Work required:
Your response should consist solely of the lines from the one containing "C 4.317 0.476 17.006" through the final line of the entries, repeated exactly.

╭─ Records supplied

Relaxed structures from a DFT study of MgCp2 adsorbed on β-Si3N4(0001) with 6.0 F and 6.0 NH per nm²

They can include metastable forms and reference structures, such as a clean host or a free molecule. Learned potentials proposed many of the starting structures, and made any amorphous part.

A slab (C10F9H37MgN60Si45), relaxed in r2SCAN+rVV10 with the first 60 atoms held:
162
Lattice="13.1581 0 0 -6.5791 11.3953 0 0 0 29" pbc="T T F"
H 10.907 0.976 5
H 6.859 1.361 5
H 1.971 1.461 5
H 4.328 4.775 5
H 0.28 5.159 5
H 8.55 5.26 5
H -2.251 8.573 5
H 6.859 8.957 5
H 1.971 9.058 5
H 4.546 1.866 5.36
H -0.657 2.727 5.36
H 9.268 3.005 5.359
H -2.033 5.664 5.36
H 5.922 6.525 5.36
H 2.689 6.803 5.359
H 4.546 9.463 5.36
H -0.657 10.323 5.36
H -3.89 10.602 5.359
N 8.772 0 6.197
Si 10.487 0.212 6.197
Si 7.731 1.379 6.197
Si 1.52 2.207 6.197
N -0.203 2.392 6.197
N 4.609 2.426 6.197
N 8.752 2.779 6.197
N 2.193 3.798 6.197
Si 3.908 4.011 6.197
Si 1.152 5.177 6.197
Si 8.099 6.006 6.197
N -1.97 6.225 6.197
N 6.376 6.191 6.197
N 2.173 6.577 6.197
N -4.386 7.597 6.197
Si -2.672 7.809 6.197
Si 7.731 8.975 6.197
Si 1.52 9.804 6.197
N -0.203 9.989 6.197
N 4.609 10.023 6.197
N -4.406 10.375 6.197
N 4.386 0 7.649
N 10.985 1.02 7.649
N 1.97 1.372 7.649
N 6.782 1.406 7.649
Si 5.059 1.591 7.649
Si -1.152 2.42 7.649
Si 9.251 3.586 7.649
N -2.193 3.799 7.649
N 4.406 4.818 7.649
N 0.203 5.205 7.649
N 8.549 5.171 7.649
Si -1.52 5.389 7.649
Si 5.427 6.218 7.649
Si 2.672 7.384 7.649
N 4.386 7.597 7.649
N -2.173 8.617 7.649
N 1.97 8.969 7.649
N 6.782 9.003 7.649
Si 5.059 9.188 7.649
Si -1.152 10.017 7.649
Si -3.908 11.183 7.649
N 8.771 0.001 9.104
Si 10.488 0.203 9.093
Si 7.739 1.387 9.094
Si 1.509 2.21 9.093
N -0.22 2.387 9.108
N 4.622 2.416 9.104
N 8.756 2.796 9.105
N 2.192 3.798 9.104
Si 3.909 3.999 9.092
Si 1.159 5.183 9.092
Si 8.089 6.008 9.093
N -1.958 6.215 9.106
N 6.361 6.182 9.104
N 2.175 6.591 9.102
N -4.387 7.596 9.103
Si -2.671 7.799 9.09
Si 7.739 8.982 9.092
Si 1.509 9.808 9.092
N -0.219 9.985 9.104
N 4.62 10.012 9.102
N -4.404 10.392 9.105
N 10.949 1.024 10.539
N 1.998 1.402 10.538
N 6.794 1.377 10.539
N 4.37 4.823 10.537
N 0.214 5.17 10.538
N 8.573 5.196 10.539
N -2.214 8.632 10.53
N 1.991 8.992 10.535
N 6.792 8.968 10.534
Si 5.078 1.591 10.572
Si -1.163 2.403 10.577
Si 9.244 3.6 10.576
Si -1.503 5.389 10.574
Si 5.415 6.201 10.568
Si 2.666 7.401 10.565
Si 5.076 9.18 10.565
Si -1.163 10.005 10.569
Si -3.914 11.201 10.571
N 4.386 0.002 10.675
N -2.193 3.8 10.678
N 4.386 7.593 10.663
N 4.611 2.5 11.948
N 6.434 6.154 11.943
N -1.961 6.313 11.945
N 2.119 6.54 11.94
N -0.144 9.947 11.945
N 4.604 10.079 11.938
N -4.474 10.344 11.945
Si 10.464 0.214 11.98
Si 7.73 1.349 11.984
Si 1.54 2.216 11.984
N -0.146 2.345 11.953
N 8.699 2.737 11.952
Si 3.883 4.027 11.982
Si 1.152 5.153 11.979
Si 8.121 6.02 11.979
Si -2.698 7.836 11.974
Si 7.724 8.951 11.98
Si 1.543 9.81 11.982
N 2.189 3.797 12.137
N -4.388 7.6 12.131
N 2.191 11.389 12.133
H 4.635 1.975 12.813
H -0.627 2.477 12.837
H 9.204 2.954 12.806
H -1.898 5.818 12.828
H 5.968 6.395 12.809
H 2.559 6.827 12.805
H 4.647 9.565 12.809
H -0.607 10.205 12.808
H -4.038 10.63 12.813
F -2.244 8.688 13.243
F 10.942 1.022 13.26
F 6.766 1.323 13.254
F 2.04 1.401 13.261
F 4.341 4.87 13.257
F 0.205 5.166 13.262
F 8.608 5.209 13.261
F 6.769 8.925 13.257
F 2.034 8.986 13.256
H -2.177 3.992 13.611
C 10.986 3.626 14.628
H 0.004 3.327 15.044
H -0.758 7.462 15.027
H 8.815 3.576 15.152
C -1.023 3.257 15.374
C 9.841 3.392 15.434
H -3.421 7.577 15.378
C -1.289 7.224 15.937
C -2.695 7.281 16.122
Mg -2.036 5.07 16.409
C -1.457 2.807 16.645
C 10.287 2.891 16.682
C -0.704 6.808 17.16
H 0.353 6.683 17.347
H -0.82 2.455 17.442
H 9.655 2.614 17.513
C -2.978 6.899 17.459
H -3.958 6.855 17.912
C -1.747 6.608 18.102
H -1.623 6.309 19.133

A slab (C10F9H37MgN60Si45), relaxed in r2SCAN+rVV10 with the first 60 atoms held:
162
Lattice="13.1581 0 0 -6.5791 11.3953 0 0 0 29" pbc="T T F"
H 10.907 0.976 5
H 6.859 1.361 5
H 1.971 1.461 5
H 4.328 4.775 5
H 0.28 5.159 5
H 8.55 5.26 5
H -2.251 8.573 5
H 6.859 8.957 5
H 1.971 9.058 5
H 4.546 1.866 5.36
H -0.657 2.727 5.36
H 9.268 3.005 5.359
H -2.033 5.664 5.36
H 5.922 6.525 5.36
H 2.689 6.803 5.359
H 4.546 9.463 5.36
H -0.657 10.323 5.36
H -3.89 10.602 5.359
N 8.772 0 6.197
Si 10.487 0.212 6.197
Si 7.731 1.379 6.197
Si 1.52 2.207 6.197
N -0.203 2.392 6.197
N 4.609 2.426 6.197
N 8.752 2.779 6.197
N 2.193 3.798 6.197
Si 3.908 4.011 6.197
Si 1.152 5.177 6.197
Si 8.099 6.006 6.197
N -1.97 6.225 6.197
N 6.376 6.191 6.197
N 2.173 6.577 6.197
N -4.386 7.597 6.197
Si -2.672 7.809 6.197
Si 7.731 8.975 6.197
Si 1.52 9.804 6.197
N -0.203 9.989 6.197
N 4.609 10.023 6.197
N -4.406 10.375 6.197
N 4.386 0 7.649
N 10.985 1.02 7.649
N 1.97 1.372 7.649
N 6.782 1.406 7.649
Si 5.059 1.591 7.649
Si -1.152 2.42 7.649
Si 9.251 3.586 7.649
N -2.193 3.799 7.649
N 4.406 4.818 7.649
N 0.203 5.205 7.649
N 8.549 5.171 7.649
Si -1.52 5.389 7.649
Si 5.427 6.218 7.649
Si 2.672 7.384 7.649
N 4.386 7.597 7.649
N -2.173 8.617 7.649
N 1.97 8.969 7.649
N 6.782 9.003 7.649
Si 5.059 9.188 7.649
Si -1.152 10.017 7.649
Si -3.908 11.183 7.649
N 8.773 0.001 9.103
Si 10.49 0.203 9.093
Si 7.739 1.385 9.091
Si 1.508 2.211 9.094
N -0.22 2.386 9.104
N 4.62 2.415 9.104
N 8.756 2.794 9.106
N 2.192 3.798 9.104
Si 3.908 4 9.092
Si 1.159 5.184 9.093
Si 8.09 6.01 9.092
N -1.958 6.213 9.107
N 6.362 6.185 9.102
N 2.177 6.592 9.103
N -4.385 7.597 9.104
Si -2.668 7.798 9.093
Si 7.74 8.982 9.092
Si 1.509 9.809 9.092
N -0.219 9.983 9.105
N 4.623 10.015 9.103
N -4.404 10.392 9.104
N 10.952 1.028 10.539
N 1.988 1.397 10.539
N 6.789 1.364 10.531
N 4.373 4.826 10.535
N 0.217 5.174 10.54
N 8.575 5.198 10.537
N -2.211 8.625 10.538
N 1.996 8.996 10.535
N 6.796 8.969 10.537
Si 5.074 1.587 10.569
Si -1.161 2.408 10.575
Si 9.243 3.602 10.573
Si -1.5 5.389 10.577
Si 5.416 6.205 10.566
Si 2.67 7.404 10.565
Si 5.08 9.186 10.567
Si -1.164 10.002 10.572
Si -3.917 11.199 10.572
N 4.383 -0.001 10.674
N -2.193 3.799 10.677
N 4.39 7.599 10.662
N 4.614 2.499 11.944
N 8.673 2.744 11.944
N 6.436 6.159 11.94
N 2.127 6.547 11.939
N -0.142 9.947 11.946
N 4.61 10.091 11.942
N -4.471 10.341 11.948
Si 10.465 0.225 11.98
Si 7.722 1.345 11.975
Si 1.545 2.224 11.983
N -0.141 2.369 11.95
Si 3.889 4.029 11.981
Si 1.16 5.16 11.981
Si 8.121 6.019 11.977
N -1.962 6.297 11.954
Si -2.689 7.823 11.985
Si 7.728 8.946 11.982
Si 1.545 9.812 11.98
N 2.198 3.802 12.133
N -4.384 7.595 12.136
N 2.192 11.394 12.132
H 4.628 1.971 12.809
H -0.576 2.723 12.796
H 9.055 3.058 12.828
H -1.859 5.804 12.836
H 5.968 6.389 12.808
H 2.547 6.844 12.811
H 4.638 9.568 12.808
H -0.608 10.181 12.815
H -4.028 10.623 12.813
F 6.762 1.323 13.248
F 10.926 1.044 13.265
F 2.046 1.402 13.255
F 4.357 4.865 13.256
F 0.221 5.17 13.26
F 8.59 5.191 13.258
F -2.234 8.667 13.259
F 6.77 8.923 13.257
F 2.046 8.999 13.257
H 10.793 3.657 13.638
C -2.024 3.824 14.65
H -0.662 2.087 15.018
H 8.588 0.582 15.136
H -3.063 5.717 15.221
H 7.125 2.816 15.444
C -1.113 3.005 15.368
C -2.382 4.919 15.479
C 8.527 1.184 16.032
C 7.758 2.364 16.194
Mg 9.995 2.944 16.443
C -0.918 3.59 16.642
C -1.703 4.768 16.712
C 9.197 0.925 17.254
H -0.277 3.207 17.422
H 9.851 0.089 17.455
C 7.952 2.836 17.518
H -1.765 5.441 17.555
H 7.489 3.708 17.956
C 8.842 1.945 18.174
H 9.173 2.019 19.2

A slab (C10F9H37MgN60Si45), relaxed in r2SCAN+rVV10 with the first 60 atoms held:
162
Lattice="13.1581 0 0 -6.5791 11.3953 0 0 0 29" pbc="T T F"
H 10.907 0.976 5
H 6.859 1.361 5
H 1.971 1.461 5
H 4.328 4.775 5
H 0.28 5.159 5
H 8.55 5.26 5
H -2.251 8.573 5
H 6.859 8.957 5
H 1.971 9.058 5
H 4.546 1.866 5.36
H -0.657 2.727 5.36
H 9.268 3.005 5.359
H -2.033 5.664 5.36
H 5.922 6.525 5.36
H 2.689 6.803 5.359
H 4.546 9.463 5.36
H -0.657 10.323 5.36
H -3.89 10.602 5.359
N 8.772 0 6.197
Si 10.487 0.212 6.197
Si 7.731 1.379 6.197
Si 1.52 2.207 6.197
N -0.203 2.392 6.197
N 4.609 2.426 6.197
N 8.752 2.779 6.197
N 2.193 3.798 6.197
Si 3.908 4.011 6.197
Si 1.152 5.177 6.197
Si 8.099 6.006 6.197
N -1.97 6.225 6.197
N 6.376 6.191 6.197
N 2.173 6.577 6.197
N -4.386 7.597 6.197
Si -2.672 7.809 6.197
Si 7.731 8.975 6.197
Si 1.52 9.804 6.197
N -0.203 9.989 6.197
N 4.609 10.023 6.197
N -4.406 10.375 6.197
N 4.386 0 7.649
N 10.985 1.02 7.649
N 1.97 1.372 7.649
N 6.782 1.406 7.649
Si 5.059 1.591 7.649
Si -1.152 2.42 7.649
Si 9.251 3.586 7.649
N -2.193 3.799 7.649
N 4.406 4.818 7.649
N 0.203 5.205 7.649
N 8.549 5.171 7.649
Si -1.52 5.389 7.649
Si 5.427 6.218 7.649
Si 2.672 7.384 7.649
N 4.386 7.597 7.649
N -2.173 8.617 7.649
N 1.97 8.969 7.649
N 6.782 9.003 7.649
Si 5.059 9.188 7.649
Si -1.152 10.017 7.649
Si -3.908 11.183 7.649
N 8.771 0.001 9.103
Si 10.488 0.202 9.092
Si 7.737 1.386 9.092
Si 1.51 2.211 9.093
N -0.218 2.387 9.103
N 4.622 2.415 9.106
N 8.754 2.795 9.104
N 2.193 3.799 9.103
Si 3.91 3.999 9.093
Si 1.16 5.183 9.092
Si 8.088 6.01 9.092
N -1.959 6.215 9.103
N 6.36 6.185 9.105
N 2.176 6.592 9.104
N -4.386 7.597 9.103
Si -2.67 7.8 9.091
Si 7.738 8.982 9.093
Si 1.51 9.809 9.09
N -0.219 9.983 9.106
N 4.621 10.013 9.104
N -4.402 10.391 9.106
N 10.95 1.029 10.534
N 1.995 1.401 10.537
N 6.792 1.373 10.538
N 4.371 4.825 10.538
N 0.213 5.171 10.535
N 8.573 5.198 10.536
N -2.21 8.625 10.536
N 2.002 8.997 10.531
N 6.791 8.964 10.536
Si 5.075 1.59 10.576
Si -1.164 2.408 10.567
Si 9.243 3.604 10.568
Si -1.503 5.386 10.567
Si 5.416 6.203 10.572
Si 2.664 7.4 10.571
Si 5.076 9.185 10.57
Si -1.16 10.001 10.575
Si -3.915 11.2 10.574
N 4.388 -0.001 10.679
N 10.963 3.799 10.667
N 4.385 7.596 10.675
N -0.146 2.36 11.941
N 8.689 2.747 11.944
N 6.436 6.149 11.947
N -1.971 6.294 11.941
N 2.101 6.548 11.947
N -0.133 9.934 11.948
N 4.616 10.099 11.945
N -4.476 10.346 11.948
Si 10.468 0.232 11.98
Si 7.73 1.353 11.979
Si 1.54 2.223 11.98
N 4.607 2.498 11.952
Si 3.883 4.028 11.984
Si 1.144 5.151 11.982
Si 8.123 6.016 11.981
Si -2.698 7.821 11.974
Si 7.726 8.951 11.981
Si 1.555 9.816 11.974
N 8.775 0.003 12.13
N 2.19 3.802 12.132
N 8.768 7.598 12.131
H 4.584 1.966 12.816
H -0.612 2.587 12.811
H 9.132 3.03 12.81
H -1.943 5.772 12.808
H 5.967 6.376 12.815
H 2.55 6.822 12.813
H 4.64 9.575 12.811
H -0.594 10.151 12.824
H -4.112 10.693 12.828
F 2.076 9 13.242
F 10.924 1.073 13.255
F 6.777 1.332 13.257
F 2.022 1.403 13.254
F 4.341 4.878 13.252
F 0.182 5.131 13.252
F 8.624 5.201 13.256
F -2.228 8.644 13.254
F 6.775 8.931 13.262
H -2.079 11.262 13.732
H 0.078 7.85 14.466
C -2.304 11.297 14.789
H -4.019 9.87 14.995
C -3.336 10.576 15.446
C 0.016 8.1 15.515
H 5.763 1.371 15.561
C 4.936 0.706 15.753
H 1.674 9.568 15.779
H -1.678 6.836 16.227
C 0.857 9.009 16.208
Mg -1.307 9.848 16.299
C -0.911 7.565 16.444
C -3.309 10.935 16.815
C 4.317 0.476 17.006
C 0.449 9.032 17.567
H -3.974 10.56 17.58
C -0.642 8.138 17.713
H 4.59 0.94 17.942
H 0.902 9.616 18.355
H -1.167 7.923 18.633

╰─

Task response:
C 4.317 0.476 17.006
C 0.449 9.032 17.567
H -3.974 10.56 17.58
C -0.642 8.138 17.713
H 4.59 0.94 17.942
H 0.902 9.616 18.355
H -1.167 7.923 18.633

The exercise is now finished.